> **PROBLEM STATEMENT**
Beginning at the line that contains "an isolated pair", write out each remaining line of the entries below exactly as it stands.

Records excerpted from a collection
DFT results

Compound & Space group & System & Method & Remark & Result \\
\hline
an isolated pair of neutral Se and Kr atoms & - & lowest electronic state found, relative to the separate atoms & scalar-relativistic CCSD(T) & not checked against measurements & E_int at R = 3.25 Å 0.066 eV; E_int at R = 3.5 Å 0.011 eV \\
a bilayer of α-In2Se3 (fourfold side down) on α-In2Se3 (fourfold side up) in AcBbA BcCaB stacking & - & under a vertical pressure of 4 GPa, sites lettered from the bottom, anions in capitals & rev-vdW-DF2 & not checked against measurements; a layer's own planes slip at some shifts, so it may keep its form only by symmetry; sensitive to the choice of valence shells & vertical distance between the nearest atomic planes of adjacent layers 2.562 Å \\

> **RESULT**
an isolated pair of neutral Se and Kr atoms & - & lowest electronic state found, relative to the separate atoms & scalar-relativistic CCSD(T) & not checked against measurements & E_int at R = 3.25 Å 0.066 eV; E_int at R = 3.5 Å 0.011 eV \\
a bilayer of α-In2Se3 (fourfold side down) on α-In2Se3 (fourfold side up) in AcBbA BcCaB stacking & - & under a vertical pressure of 4 GPa, sites lettered from the bottom, anions in capitals & rev-vdW-DF2 & not checked against measurements; a layer's own planes slip at some shifts, so it may keep its form only by symmetry; sensitive to the choice of valence shells & vertical distance between the nearest atomic planes of adjacent layers 2.562 Å \\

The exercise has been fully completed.